Exercise objective - The task calls for every line of the data to be retyped exactly.

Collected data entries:
Crystal & Space group & Case & Method & Remark & Result \\
\hline
Sn (elemental tin) & I4$_{1}$/amd & isolated Ru impurity & ML-r2SCAN meta-GGA & - & heat of solution from its element 1.0 eV \\
V6CrSi & Pm-3 & - & ML-r2SCAN meta-GGA & - & bulk modulus 187 GPa \\
Cr$_{2}$NO$_{5}$Sr$_{2}$ & P4/mmm & - & ML-r2SCAN+U & - & formation energy -2.3 eV per atom \\
AsGa$_{2}$P$_{5}$Sn$_{2}$Zn$_{2}$ & R3m & - & ML-HSE06 hybrid DFT & - & electronic permittivity 10 \\
orthorhombic BaPd(010) on an orthorhombic Ca$_{2}$SnO$_{4}$(010) substrate & - & - & ML-r2SCAN+rVV10 & this method failed a lab check & work of separation 1.6 J/m² \\
a-Si$_{0.52}$Y$_{0.3}$Al$_{0.18}$O$_{1.76}$ & - & - & ML-r2SCAN meta-GGA & a learned potential made the glass & formation energy -3.2 eV/atom \\
Al$_{2}$ErInO$_{10}$Zn$_{2}$Zr & P2/m & - & ML-r2SCAN meta-GGA & - & bulk modulus 182 GPa \\
Rh$_{9}$SnTi$_{2}$ & P4/mmm & - & ML-r2SCAN meta-GGA & - & bulk modulus 243 GPa \\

formula & theory & remark & hole barrier from the first layer into the second [eV] \\
\hline
junction between CaSn$_{0.25}$Zr$_{0.75}$O$_3$ and BaTi$_{0.25}$Zr$_{0.75}$O$_3$ (substrate: SrZrO$_3$(001)) & an ML model of a dielectric-dependent hybrid + SOC & this method failed a lab check & -0.35 \\
junction between β-AlGa$_{0.75}$In$_{0.25}$O$_3$ and β-Al$_{1.25}$In$_{0.25}$Ga$_{0.5}$O$_3$ (substrate: β-Ga$_2$O$_3$(010)) & an ML model of a dielectric-dependent hybrid + SOC & this method failed a lab check & 0.06 \\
# Predictions of a model fitted to DFT for possibly hypothetical materials (not simulated directly)

[ML-r2SCAN] Ba2 La2 Nb2 O12 Ti1 [R-3], (11-20) slab: valence band maximum below the vacuum level = 6.02 eV
[ML-r2SCAN] Al5 La3 Ni1 [P-62m], (21-30) slab: electron work function = 2.98 eV
[ML-HSE06 with spin–orbit coupling] InxAl1−xAs (x = 0.5)/In0.0625Al0.5625Ga0.375As0.75P0.25 interface grown on GaAs(001) (remark: this method failed a lab check): valence band step from In0.0625Al0.5625Ga0.375As0.75P0.25 to In0.5Al0.5As = 0.28 eV
[ML-r2SCAN] Co2NbRu3 [P4/mmm]: modulus of elasticity in shear = 108 GPa
[ML-HSE06 with spin–orbit coupling] InP/In0.6875Ga0.3125As0.5625Sb0.4375 interface grown on InAs(001) (remark: this method failed a lab check): conduction band step from InP to In0.6875Ga0.3125As0.5625Sb0.4375 = -0.19 eV
[ML-r2SCAN+rVV10] H10 N6 O5 P8 [P21]: hole effective mass = 5.1 m0
[ML-r2SCAN] Ba2 Pt15 Sn4 Sr2 Zn15 [R-3m]: estimated band gap = 0.00 eV
[ML-HSE06] K12Sr2UNb3S18 [Pnma]: estimated band gap = 2.41 eV
[ML-r2SCAN+rVV10] amorphous 58Sc2O3-36Y2O3-6Al2O3 (mol%) (remark: a learned potential made the glass): formation energy per atom = -3.77 eV atom⁻¹
[ML-r2SCAN with HSE06 band edges] Gd3Si5/GaN(0001) contact (remark: this method failed a lab check; 4f levels left out): E_c − E_F at the interface = 0.60 eV
[ML-r2SCAN] Dy6 Ir1 O1 Pr4 Se8 [R-3m] (remark: 4f levels left out): estimated band gap = 0.00 eV
[ML-r2SCAN, quasi-harmonic to first order] Ti3As [P42/n]: r2SCAN-calculated average linear thermal expansivity at T = 300 K = 9.0 ppm/K
[ML-r2SCAN] Ni5 P3 Si2 [Pbca], (0 1 0) slab: electron work function = 5.01 eV
[ML-r2SCAN] bcc Zn, Bi in dilute solid solution: heat of solution ΔH_sol from the pure element = 1.48 eV
[ML-r2SCAN with HSE06's shift] amorphous Si0.78B0.14Bi0.08O1.282N0.405 (remark: a learned potential made the glass; this method failed a lab check): estimated E_g (Tauc) = 4.55 eV
[an ML model of a learned potential] amorphous La52Si46Ti2 oxide: dens. = 4.67 g cm⁻³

Expected answer -
Crystal & Space group & Case & Method & Remark & Result \\
\hline
Sn (elemental tin) & I4$_{1}$/amd & isolated Ru impurity & ML-r2SCAN meta-GGA & - & heat of solution from its element 1.0 eV \\
V6CrSi & Pm-3 & - & ML-r2SCAN meta-GGA & - & bulk modulus 187 GPa \\
Cr$_{2}$NO$_{5}$Sr$_{2}$ & P4/mmm & - & ML-r2SCAN+U & - & formation energy -2.3 eV per atom \\
AsGa$_{2}$P$_{5}$Sn$_{2}$Zn$_{2}$ & R3m & - & ML-HSE06 hybrid DFT & - & electronic permittivity 10 \\
orthorhombic BaPd(010) on an orthorhombic Ca$_{2}$SnO$_{4}$(010) substrate & - & - & ML-r2SCAN+rVV10 & this method failed a lab check & work of separation 1.6 J/m² \\
a-Si$_{0.52}$Y$_{0.3}$Al$_{0.18}$O$_{1.76}$ & - & - & ML-r2SCAN meta-GGA & a learned potential made the glass & formation energy -3.2 eV/atom \\
Al$_{2}$ErInO$_{10}$Zn$_{2}$Zr & P2/m & - & ML-r2SCAN meta-GGA & - & bulk modulus 182 GPa \\
Rh$_{9}$SnTi$_{2}$ & P4/mmm & - & ML-r2SCAN meta-GGA & - & bulk modulus 243 GPa \\

formula & theory & remark & hole barrier from the first layer into the second [eV] \\
\hline
junction between CaSn$_{0.25}$Zr$_{0.75}$O$_3$ and BaTi$_{0.25}$Zr$_{0.75}$O$_3$ (substrate: SrZrO$_3$(001)) & an ML model of a dielectric-dependent hybrid + SOC & this method failed a lab check & -0.35 \\
junction between β-AlGa$_{0.75}$In$_{0.25}$O$_3$ and β-Al$_{1.25}$In$_{0.25}$Ga$_{0.5}$O$_3$ (substrate: β-Ga$_2$O$_3$(010)) & an ML model of a dielectric-dependent hybrid + SOC & this method failed a lab check & 0.06 \\
# Predictions of a model fitted to DFT for possibly hypothetical materials (not simulated directly)

[ML-r2SCAN] Ba2 La2 Nb2 O12 Ti1 [R-3], (11-20) slab: valence band maximum below the vacuum level = 6.02 eV
[ML-r2SCAN] Al5 La3 Ni1 [P-62m], (21-30) slab: electron work function = 2.98 eV
[ML-HSE06 with spin–orbit coupling] InxAl1−xAs (x = 0.5)/In0.0625Al0.5625Ga0.375As0.75P0.25 interface grown on GaAs(001) (remark: this method failed a lab check): valence band step from In0.0625Al0.5625Ga0.375As0.75P0.25 to In0.5Al0.5As = 0.28 eV
[ML-r2SCAN] Co2NbRu3 [P4/mmm]: modulus of elasticity in shear = 108 GPa
[ML-HSE06 with spin–orbit coupling] InP/In0.6875Ga0.3125As0.5625Sb0.4375 interface grown on InAs(001) (remark: this method failed a lab check): conduction band step from InP to In0.6875Ga0.3125As0.5625Sb0.4375 = -0.19 eV
[ML-r2SCAN+rVV10] H10 N6 O5 P8 [P21]: hole effective mass = 5.1 m0
[ML-r2SCAN] Ba2 Pt15 Sn4 Sr2 Zn15 [R-3m]: estimated band gap = 0.00 eV
[ML-HSE06] K12Sr2UNb3S18 [Pnma]: estimated band gap = 2.41 eV
[ML-r2SCAN+rVV10] amorphous 58Sc2O3-36Y2O3-6Al2O3 (mol%) (remark: a learned potential made the glass): formation energy per atom = -3.77 eV atom⁻¹
[ML-r2SCAN with HSE06 band edges] Gd3Si5/GaN(0001) contact (remark: this method failed a lab check; 4f levels left out): E_c − E_F at the interface = 0.60 eV
[ML-r2SCAN] Dy6 Ir1 O1 Pr4 Se8 [R-3m] (remark: 4f levels left out): estimated band gap = 0.00 eV
[ML-r2SCAN, quasi-harmonic to first order] Ti3As [P42/n]: r2SCAN-calculated average linear thermal expansivity at T = 300 K = 9.0 ppm/K
[ML-r2SCAN] Ni5 P3 Si2 [Pbca], (0 1 0) slab: electron work function = 5.01 eV
[ML-r2SCAN] bcc Zn, Bi in dilute solid solution: heat of solution ΔH_sol from the pure element = 1.48 eV
[ML-r2SCAN with HSE06's shift] amorphous Si0.78B0.14Bi0.08O1.282N0.405 (remark: a learned potential made the glass; this method failed a lab check): estimated E_g (Tauc) = 4.55 eV
[an ML model of a learned potential] amorphous La52Si46Ti2 oxide: dens. = 4.67 g cm⁻³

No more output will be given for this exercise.